> _WHAT IS EXPECTED_: Give the number of lines below that hold the string "shift", and nothing more.

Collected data
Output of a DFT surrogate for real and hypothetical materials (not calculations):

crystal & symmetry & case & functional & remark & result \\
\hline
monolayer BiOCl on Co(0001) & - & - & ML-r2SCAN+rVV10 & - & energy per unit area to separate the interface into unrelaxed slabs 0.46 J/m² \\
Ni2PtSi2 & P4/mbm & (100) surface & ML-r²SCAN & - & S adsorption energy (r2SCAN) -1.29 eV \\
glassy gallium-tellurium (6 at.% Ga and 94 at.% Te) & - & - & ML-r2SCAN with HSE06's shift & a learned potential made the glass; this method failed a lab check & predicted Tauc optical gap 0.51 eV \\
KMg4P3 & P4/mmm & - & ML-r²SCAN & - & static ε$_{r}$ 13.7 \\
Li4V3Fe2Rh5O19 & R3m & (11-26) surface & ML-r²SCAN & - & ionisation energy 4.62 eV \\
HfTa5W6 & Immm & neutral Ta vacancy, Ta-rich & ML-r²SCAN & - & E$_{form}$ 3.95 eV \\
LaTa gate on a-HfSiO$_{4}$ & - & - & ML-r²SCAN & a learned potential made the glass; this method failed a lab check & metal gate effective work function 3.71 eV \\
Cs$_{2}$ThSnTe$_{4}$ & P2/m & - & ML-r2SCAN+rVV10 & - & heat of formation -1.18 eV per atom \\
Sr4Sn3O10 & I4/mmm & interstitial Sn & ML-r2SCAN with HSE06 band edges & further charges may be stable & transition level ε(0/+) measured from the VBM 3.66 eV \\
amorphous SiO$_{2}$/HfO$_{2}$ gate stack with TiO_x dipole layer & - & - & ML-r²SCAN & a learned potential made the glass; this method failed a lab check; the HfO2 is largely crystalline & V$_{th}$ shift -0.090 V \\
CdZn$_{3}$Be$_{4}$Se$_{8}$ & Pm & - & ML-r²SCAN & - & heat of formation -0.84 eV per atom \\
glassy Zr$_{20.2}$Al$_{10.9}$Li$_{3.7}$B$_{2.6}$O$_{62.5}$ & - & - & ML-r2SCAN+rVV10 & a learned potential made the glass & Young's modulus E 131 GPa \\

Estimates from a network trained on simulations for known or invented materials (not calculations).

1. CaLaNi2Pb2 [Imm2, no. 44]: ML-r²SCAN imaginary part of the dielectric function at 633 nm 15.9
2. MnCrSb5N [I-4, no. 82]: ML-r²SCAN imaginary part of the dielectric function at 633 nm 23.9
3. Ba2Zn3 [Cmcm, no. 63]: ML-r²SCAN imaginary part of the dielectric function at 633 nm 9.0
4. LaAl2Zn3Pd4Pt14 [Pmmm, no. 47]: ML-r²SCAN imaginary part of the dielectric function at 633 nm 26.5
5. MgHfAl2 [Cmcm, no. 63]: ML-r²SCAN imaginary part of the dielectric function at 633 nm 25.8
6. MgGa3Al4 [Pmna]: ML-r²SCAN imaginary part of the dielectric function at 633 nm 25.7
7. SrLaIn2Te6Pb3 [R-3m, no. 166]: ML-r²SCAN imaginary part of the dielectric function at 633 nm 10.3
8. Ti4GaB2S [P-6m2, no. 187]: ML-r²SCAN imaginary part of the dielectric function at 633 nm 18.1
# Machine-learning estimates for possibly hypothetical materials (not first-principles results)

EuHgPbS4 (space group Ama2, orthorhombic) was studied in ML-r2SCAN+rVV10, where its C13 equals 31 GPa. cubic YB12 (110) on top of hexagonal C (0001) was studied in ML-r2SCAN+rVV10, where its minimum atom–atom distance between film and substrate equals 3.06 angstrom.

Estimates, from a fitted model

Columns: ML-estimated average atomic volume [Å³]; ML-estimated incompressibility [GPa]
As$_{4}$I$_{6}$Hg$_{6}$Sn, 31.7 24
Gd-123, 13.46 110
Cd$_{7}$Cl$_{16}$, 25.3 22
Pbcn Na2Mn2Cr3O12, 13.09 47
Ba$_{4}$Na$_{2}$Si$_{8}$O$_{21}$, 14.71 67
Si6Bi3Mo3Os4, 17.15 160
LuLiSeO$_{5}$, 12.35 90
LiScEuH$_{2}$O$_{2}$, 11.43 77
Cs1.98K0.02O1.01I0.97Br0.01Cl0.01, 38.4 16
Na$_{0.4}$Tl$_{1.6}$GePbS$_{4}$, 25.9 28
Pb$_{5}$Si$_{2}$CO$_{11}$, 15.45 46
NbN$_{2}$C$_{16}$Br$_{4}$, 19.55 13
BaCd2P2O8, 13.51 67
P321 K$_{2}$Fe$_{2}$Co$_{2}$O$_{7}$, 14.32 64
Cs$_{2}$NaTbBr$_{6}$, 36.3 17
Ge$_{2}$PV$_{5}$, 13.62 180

> _ANSWER BOX_: 2